* [What you should do] Please tally the lines in the material below that contain the word "antiperovskite", and give the count only.

Start of Listed records

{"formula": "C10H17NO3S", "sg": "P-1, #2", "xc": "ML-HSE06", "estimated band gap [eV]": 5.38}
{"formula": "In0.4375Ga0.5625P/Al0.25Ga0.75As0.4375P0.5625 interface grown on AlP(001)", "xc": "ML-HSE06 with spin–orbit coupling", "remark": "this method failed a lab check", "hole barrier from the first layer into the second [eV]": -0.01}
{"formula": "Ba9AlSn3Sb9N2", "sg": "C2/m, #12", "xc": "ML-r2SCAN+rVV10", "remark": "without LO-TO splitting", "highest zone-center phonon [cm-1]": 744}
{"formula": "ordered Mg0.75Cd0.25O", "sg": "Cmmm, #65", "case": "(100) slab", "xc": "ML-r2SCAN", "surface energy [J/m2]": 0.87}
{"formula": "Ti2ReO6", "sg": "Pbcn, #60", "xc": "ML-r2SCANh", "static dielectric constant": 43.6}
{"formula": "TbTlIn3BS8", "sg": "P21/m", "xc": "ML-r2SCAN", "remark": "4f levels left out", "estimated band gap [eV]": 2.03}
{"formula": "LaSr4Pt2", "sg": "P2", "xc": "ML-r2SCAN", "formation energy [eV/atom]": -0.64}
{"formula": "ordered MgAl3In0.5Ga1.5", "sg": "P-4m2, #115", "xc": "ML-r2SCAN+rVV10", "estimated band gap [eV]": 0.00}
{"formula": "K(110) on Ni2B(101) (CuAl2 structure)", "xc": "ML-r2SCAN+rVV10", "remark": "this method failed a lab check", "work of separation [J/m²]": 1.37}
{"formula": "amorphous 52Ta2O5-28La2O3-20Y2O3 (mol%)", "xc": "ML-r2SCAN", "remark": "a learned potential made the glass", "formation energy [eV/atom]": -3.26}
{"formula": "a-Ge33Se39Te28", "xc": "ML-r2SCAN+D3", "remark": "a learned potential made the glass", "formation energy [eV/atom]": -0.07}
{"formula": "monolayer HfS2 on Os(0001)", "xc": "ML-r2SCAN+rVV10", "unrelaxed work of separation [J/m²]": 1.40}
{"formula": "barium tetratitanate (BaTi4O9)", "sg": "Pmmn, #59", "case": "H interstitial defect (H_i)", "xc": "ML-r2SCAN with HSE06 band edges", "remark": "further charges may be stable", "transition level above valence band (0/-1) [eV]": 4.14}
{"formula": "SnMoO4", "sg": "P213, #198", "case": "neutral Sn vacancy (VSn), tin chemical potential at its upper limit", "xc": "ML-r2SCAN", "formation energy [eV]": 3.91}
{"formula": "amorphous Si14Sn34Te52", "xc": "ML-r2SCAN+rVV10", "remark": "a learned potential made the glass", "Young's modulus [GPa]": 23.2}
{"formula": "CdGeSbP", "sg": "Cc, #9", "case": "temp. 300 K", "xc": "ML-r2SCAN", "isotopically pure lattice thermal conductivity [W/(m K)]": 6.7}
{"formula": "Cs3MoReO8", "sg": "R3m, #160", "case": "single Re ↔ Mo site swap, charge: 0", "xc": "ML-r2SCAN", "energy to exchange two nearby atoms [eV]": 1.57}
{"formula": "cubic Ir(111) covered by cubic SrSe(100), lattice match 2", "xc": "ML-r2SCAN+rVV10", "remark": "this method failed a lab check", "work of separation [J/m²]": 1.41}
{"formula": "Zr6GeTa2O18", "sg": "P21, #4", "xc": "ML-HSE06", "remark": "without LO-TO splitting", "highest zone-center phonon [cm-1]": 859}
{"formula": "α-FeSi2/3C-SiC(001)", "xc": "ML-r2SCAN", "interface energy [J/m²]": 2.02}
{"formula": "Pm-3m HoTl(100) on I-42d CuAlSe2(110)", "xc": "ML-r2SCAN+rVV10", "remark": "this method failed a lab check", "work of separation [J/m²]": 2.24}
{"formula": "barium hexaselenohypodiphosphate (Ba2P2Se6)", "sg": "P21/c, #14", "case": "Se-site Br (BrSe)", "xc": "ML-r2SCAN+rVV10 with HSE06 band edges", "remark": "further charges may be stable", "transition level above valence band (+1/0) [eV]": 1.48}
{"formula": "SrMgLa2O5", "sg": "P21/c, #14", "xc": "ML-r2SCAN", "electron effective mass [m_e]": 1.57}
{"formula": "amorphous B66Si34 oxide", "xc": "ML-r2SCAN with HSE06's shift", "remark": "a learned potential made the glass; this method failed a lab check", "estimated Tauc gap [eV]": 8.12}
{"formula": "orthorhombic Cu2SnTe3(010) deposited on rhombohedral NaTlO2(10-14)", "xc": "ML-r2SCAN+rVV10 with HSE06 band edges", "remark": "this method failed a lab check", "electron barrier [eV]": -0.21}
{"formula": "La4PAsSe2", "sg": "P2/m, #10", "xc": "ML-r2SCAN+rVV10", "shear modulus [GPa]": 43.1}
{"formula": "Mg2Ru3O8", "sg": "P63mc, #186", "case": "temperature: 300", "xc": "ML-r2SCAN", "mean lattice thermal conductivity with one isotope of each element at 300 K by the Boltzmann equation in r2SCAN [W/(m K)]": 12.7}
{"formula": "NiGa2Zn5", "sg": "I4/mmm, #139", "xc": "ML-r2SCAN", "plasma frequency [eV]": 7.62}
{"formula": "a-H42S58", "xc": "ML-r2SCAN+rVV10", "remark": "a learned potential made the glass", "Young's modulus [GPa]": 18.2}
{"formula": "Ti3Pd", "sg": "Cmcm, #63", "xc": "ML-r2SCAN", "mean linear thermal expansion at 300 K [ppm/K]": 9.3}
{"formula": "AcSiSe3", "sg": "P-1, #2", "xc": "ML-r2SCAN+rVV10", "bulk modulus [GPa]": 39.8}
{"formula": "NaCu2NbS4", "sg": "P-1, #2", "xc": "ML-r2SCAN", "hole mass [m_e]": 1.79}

End of Listed records
Start of Listed records

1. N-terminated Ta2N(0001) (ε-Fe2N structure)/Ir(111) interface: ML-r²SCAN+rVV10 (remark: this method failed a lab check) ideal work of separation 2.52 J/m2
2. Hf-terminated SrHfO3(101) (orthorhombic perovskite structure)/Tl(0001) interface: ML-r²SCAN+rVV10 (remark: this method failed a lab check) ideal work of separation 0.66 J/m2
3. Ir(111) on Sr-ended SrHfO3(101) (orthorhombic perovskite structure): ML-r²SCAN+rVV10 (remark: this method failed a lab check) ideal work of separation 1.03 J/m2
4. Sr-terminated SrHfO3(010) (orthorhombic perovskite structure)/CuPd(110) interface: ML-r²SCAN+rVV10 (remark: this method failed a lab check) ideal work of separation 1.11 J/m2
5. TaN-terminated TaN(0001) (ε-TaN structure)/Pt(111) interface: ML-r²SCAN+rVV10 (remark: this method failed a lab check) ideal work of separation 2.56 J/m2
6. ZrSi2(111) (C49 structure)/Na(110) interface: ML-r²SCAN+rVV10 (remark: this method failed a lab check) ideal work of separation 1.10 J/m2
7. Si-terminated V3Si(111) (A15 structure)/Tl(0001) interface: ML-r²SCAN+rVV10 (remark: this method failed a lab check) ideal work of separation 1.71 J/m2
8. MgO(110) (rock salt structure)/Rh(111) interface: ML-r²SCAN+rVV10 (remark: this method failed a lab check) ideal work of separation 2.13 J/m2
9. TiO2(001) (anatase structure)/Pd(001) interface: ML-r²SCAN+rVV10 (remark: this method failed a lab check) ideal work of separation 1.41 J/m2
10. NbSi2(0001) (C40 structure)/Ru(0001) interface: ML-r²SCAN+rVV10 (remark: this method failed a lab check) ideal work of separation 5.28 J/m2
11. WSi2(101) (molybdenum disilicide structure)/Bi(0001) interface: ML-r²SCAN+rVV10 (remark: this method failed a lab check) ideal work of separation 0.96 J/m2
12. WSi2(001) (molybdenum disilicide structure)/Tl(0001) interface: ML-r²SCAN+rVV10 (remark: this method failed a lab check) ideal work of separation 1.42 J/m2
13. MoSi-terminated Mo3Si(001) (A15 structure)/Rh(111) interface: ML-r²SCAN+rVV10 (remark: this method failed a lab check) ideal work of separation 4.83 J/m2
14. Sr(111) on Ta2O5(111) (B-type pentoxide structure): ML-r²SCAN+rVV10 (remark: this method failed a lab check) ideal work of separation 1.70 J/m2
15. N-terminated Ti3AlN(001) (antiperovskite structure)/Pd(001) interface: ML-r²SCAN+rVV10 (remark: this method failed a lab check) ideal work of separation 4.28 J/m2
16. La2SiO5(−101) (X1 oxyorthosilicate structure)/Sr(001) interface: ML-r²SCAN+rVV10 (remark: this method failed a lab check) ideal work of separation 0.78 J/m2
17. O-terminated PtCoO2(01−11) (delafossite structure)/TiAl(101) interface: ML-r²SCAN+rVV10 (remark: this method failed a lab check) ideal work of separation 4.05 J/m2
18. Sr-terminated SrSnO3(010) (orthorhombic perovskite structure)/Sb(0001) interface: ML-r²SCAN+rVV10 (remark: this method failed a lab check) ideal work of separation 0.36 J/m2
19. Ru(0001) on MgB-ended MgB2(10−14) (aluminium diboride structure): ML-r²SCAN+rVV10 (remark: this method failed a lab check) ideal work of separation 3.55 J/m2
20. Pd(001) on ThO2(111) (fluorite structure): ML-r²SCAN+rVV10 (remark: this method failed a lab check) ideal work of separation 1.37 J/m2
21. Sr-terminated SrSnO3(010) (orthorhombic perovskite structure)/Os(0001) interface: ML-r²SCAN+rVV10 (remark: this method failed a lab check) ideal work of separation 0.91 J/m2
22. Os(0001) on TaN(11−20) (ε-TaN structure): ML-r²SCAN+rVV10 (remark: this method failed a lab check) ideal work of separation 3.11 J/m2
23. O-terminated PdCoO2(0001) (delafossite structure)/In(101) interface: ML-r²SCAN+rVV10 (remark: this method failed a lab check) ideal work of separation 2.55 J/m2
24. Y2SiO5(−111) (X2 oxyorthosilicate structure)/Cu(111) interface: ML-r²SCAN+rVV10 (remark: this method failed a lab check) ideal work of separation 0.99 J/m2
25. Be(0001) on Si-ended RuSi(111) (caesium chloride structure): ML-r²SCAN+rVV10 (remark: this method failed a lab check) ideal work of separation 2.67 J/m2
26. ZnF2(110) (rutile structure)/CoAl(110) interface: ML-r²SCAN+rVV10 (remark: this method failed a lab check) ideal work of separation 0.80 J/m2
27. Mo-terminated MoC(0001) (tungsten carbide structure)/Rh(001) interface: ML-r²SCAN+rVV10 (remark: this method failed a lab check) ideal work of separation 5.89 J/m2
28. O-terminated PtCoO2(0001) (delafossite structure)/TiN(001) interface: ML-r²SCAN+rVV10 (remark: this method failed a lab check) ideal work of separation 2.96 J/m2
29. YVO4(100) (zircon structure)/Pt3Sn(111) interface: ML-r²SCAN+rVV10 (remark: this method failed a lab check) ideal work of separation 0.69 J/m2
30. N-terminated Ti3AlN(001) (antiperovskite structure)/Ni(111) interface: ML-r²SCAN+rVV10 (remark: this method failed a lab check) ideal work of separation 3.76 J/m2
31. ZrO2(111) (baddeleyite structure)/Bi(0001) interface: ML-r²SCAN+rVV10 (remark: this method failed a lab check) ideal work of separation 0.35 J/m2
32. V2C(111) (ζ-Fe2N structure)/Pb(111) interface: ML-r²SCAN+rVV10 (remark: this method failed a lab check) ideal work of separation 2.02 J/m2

End of Listed records

* [Response] 2